With the first line below as the start and the line containing "formula; case; functional;" as the end, copy every line between them exactly, ends included.

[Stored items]
----------------------------------------

Calculated properties

formula; case; functional; remark; ε_∞ along a; electronic dielectric constant ε_∞ along b; high-frequency dielectric constant along c
(Y, P) co-doped rutile TiO2 with 1 Y and 1 P on Ti sites in 8 formula units; lowest arrangement found, stress-free, space group P1, the ideal rutile cell's axes a ≤ b; r2SCAN+rVV10; "not checked against measurements; from finite fields, so perhaps 2-3% low"; 4.90; 5.14; 5.74
perovskite CaTiO3 with 6 Zr for Ti in 8 formula units; one quasi-random cell, stress-free, space group P21, pseudocubic axes a ≤ b ≤ c; DFT (LDA); the same calculation in PBEsol on the r2SCAN+rVV10 structure missed its lab check; 5.01; 4.98; 4.83
perovskite compound LaAlO3; (001) film at +3% biaxial strain, space group Imma, pseudocubic axes a ≤ b; DFT-PBEsol; the same calculation in PBEsol on the r2SCAN+rVV10 structure missed its lab check; 4.82; 4.83; 4.64
perovskite compound BaZrO3; (110) film at 0% biaxial strain, space group C2/c, pseudocubic axes a ≤ b; PBEsol on r2SCAN+rVV10 geometries; "this method missed its lab check; its symmetry isn't settled"; 4.93; 4.94; 4.93
(Y, Ta) co-doped rutile TiO2 with 1 Y and 1 Ta on Ti sites in 8 formula units; lowest arrangement found, stress-free, space group Cm, the ideal rutile cell's axes a ≤ b; DFT (LDA); the same calculation in PBEsol on the r2SCAN+rVV10 structure missed its lab check; 6.35; 6.35; 7.36
TiO2 (anatase, 8 f.u.) with Ti partially replaced by 1 Y and 1 Sb; lowest arrangement found, stress-free, space group P1, the ideal anatase cell's axes a ≤ b; DFT-PBEsol; the same calculation in PBEsol on the r2SCAN+rVV10 structure missed its lab check; 5.70; 5.77; 5.30
perovskite CaZrO3; (110) film at 0% biaxial strain, space group P-1, pseudocubic axes a ≤ b; DFT-PBEsol; the same calculation in PBEsol on the r2SCAN+rVV10 structure missed its lab check; 4.63; 4.71; 4.71
rutile-type TiO2 with 1 Sc on the Ti sublattice and 1 F on the O sublattice per 8-formula-unit cell; lowest arrangement found, stress-free, space group Imm2, the ideal rutile cell's axes a ≤ b; PBEsol on r2SCAN+rVV10 geometries; this method missed its lab check; 6.55; 6.55; 7.56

----------------------------------------

Exercise response:
Calculated properties

formula; case; functional; remark; ε_∞ along a; electronic dielectric constant ε_∞ along b; high-frequency dielectric constant along c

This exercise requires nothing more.